AIM OF THE EXERCISE:
Check every line of the data below for the word "with". Copy the ones that have it.

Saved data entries

┏━━

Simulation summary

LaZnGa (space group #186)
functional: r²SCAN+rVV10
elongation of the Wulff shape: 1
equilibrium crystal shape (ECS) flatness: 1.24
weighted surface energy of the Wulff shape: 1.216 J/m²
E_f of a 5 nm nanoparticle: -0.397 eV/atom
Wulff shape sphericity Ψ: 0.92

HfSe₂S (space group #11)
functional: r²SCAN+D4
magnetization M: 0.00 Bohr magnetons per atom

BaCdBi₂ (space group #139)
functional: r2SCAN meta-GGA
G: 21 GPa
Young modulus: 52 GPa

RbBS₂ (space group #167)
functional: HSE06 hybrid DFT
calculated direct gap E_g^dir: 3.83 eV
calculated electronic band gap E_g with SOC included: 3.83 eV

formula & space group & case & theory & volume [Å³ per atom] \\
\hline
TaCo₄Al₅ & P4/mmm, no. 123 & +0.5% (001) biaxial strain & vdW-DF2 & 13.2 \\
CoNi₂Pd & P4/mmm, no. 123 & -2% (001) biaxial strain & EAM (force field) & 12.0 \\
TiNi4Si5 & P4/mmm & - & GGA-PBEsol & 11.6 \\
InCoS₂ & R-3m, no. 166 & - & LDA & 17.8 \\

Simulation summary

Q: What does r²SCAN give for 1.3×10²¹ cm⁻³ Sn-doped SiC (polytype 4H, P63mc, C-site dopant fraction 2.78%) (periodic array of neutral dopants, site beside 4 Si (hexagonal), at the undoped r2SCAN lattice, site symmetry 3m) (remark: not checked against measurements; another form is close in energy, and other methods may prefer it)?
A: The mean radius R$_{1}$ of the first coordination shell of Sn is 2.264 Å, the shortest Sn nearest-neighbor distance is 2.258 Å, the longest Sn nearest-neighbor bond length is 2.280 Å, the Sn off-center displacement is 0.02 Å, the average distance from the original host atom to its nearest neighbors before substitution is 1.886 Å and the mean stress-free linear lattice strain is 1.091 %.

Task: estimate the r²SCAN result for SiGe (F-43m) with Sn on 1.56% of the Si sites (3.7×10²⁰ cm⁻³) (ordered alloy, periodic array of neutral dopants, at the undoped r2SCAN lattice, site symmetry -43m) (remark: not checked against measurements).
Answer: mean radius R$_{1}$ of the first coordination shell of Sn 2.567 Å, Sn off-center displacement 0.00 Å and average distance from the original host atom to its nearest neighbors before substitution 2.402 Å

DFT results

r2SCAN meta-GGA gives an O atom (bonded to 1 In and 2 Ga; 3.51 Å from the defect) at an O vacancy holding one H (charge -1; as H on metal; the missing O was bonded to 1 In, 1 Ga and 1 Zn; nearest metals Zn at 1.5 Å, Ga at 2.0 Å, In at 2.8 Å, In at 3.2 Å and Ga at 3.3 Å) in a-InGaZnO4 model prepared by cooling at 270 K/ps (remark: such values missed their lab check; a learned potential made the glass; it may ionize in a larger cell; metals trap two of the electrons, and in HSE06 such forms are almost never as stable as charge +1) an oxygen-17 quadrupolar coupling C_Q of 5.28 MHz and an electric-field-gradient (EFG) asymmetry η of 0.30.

┗━━

RESPONSE BOX:
calculated electronic band gap E_g with SOC included: 3.83 eV
Task: estimate the r²SCAN result for SiGe (F-43m) with Sn on 1.56% of the Si sites (3.7×10²⁰ cm⁻³) (ordered alloy, periodic array of neutral dopants, at the undoped r2SCAN lattice, site symmetry -43m) (remark: not checked against measurements).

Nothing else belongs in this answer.